About this exercise:
Copy verbatim the block of lines in the entries below whose first line contains "MnPd3GaSb (space group" and whose last line contains "fluorite-type MnF2 (111)". Leave out all other lines.

Data for this exercise:
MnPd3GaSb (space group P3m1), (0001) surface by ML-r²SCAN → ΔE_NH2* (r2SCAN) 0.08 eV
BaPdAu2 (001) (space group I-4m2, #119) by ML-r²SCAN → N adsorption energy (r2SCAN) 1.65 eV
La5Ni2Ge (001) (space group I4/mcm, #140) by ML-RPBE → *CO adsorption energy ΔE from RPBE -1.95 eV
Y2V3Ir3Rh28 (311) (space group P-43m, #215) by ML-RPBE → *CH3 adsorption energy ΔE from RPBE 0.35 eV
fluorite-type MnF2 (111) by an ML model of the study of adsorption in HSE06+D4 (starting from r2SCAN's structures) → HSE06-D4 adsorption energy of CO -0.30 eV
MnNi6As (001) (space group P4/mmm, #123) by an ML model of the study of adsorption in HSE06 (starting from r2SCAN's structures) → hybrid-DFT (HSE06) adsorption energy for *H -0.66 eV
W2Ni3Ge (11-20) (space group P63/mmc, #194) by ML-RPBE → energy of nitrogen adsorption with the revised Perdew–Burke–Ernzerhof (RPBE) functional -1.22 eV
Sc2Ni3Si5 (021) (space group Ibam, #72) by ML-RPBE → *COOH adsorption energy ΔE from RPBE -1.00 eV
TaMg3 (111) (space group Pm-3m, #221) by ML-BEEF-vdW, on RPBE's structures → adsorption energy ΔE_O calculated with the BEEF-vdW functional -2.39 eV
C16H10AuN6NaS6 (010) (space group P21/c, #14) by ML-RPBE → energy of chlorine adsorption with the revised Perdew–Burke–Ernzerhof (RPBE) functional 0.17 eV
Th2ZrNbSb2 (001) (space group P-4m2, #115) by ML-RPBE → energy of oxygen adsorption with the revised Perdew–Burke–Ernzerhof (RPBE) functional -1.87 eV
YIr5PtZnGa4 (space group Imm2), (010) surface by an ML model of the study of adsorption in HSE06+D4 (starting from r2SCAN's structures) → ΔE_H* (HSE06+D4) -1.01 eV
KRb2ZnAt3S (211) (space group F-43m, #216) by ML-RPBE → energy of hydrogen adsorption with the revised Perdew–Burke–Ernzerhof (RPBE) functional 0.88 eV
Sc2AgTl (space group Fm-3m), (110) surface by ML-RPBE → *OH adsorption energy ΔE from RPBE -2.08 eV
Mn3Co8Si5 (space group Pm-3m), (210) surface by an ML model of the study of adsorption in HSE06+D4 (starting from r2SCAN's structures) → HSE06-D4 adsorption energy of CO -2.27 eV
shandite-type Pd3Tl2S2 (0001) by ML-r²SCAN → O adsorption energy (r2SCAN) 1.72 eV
--
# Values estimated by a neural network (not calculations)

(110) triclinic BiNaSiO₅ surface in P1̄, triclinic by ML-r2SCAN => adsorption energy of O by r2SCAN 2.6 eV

Solved problem:
MnPd3GaSb (space group P3m1), (0001) surface by ML-r²SCAN → ΔE_NH2* (r2SCAN) 0.08 eV
BaPdAu2 (001) (space group I-4m2, #119) by ML-r²SCAN → N adsorption energy (r2SCAN) 1.65 eV
La5Ni2Ge (001) (space group I4/mcm, #140) by ML-RPBE → *CO adsorption energy ΔE from RPBE -1.95 eV
Y2V3Ir3Rh28 (311) (space group P-43m, #215) by ML-RPBE → *CH3 adsorption energy ΔE from RPBE 0.35 eV
fluorite-type MnF2 (111) by an ML model of the study of adsorption in HSE06+D4 (starting from r2SCAN's structures) → HSE06-D4 adsorption energy of CO -0.30 eV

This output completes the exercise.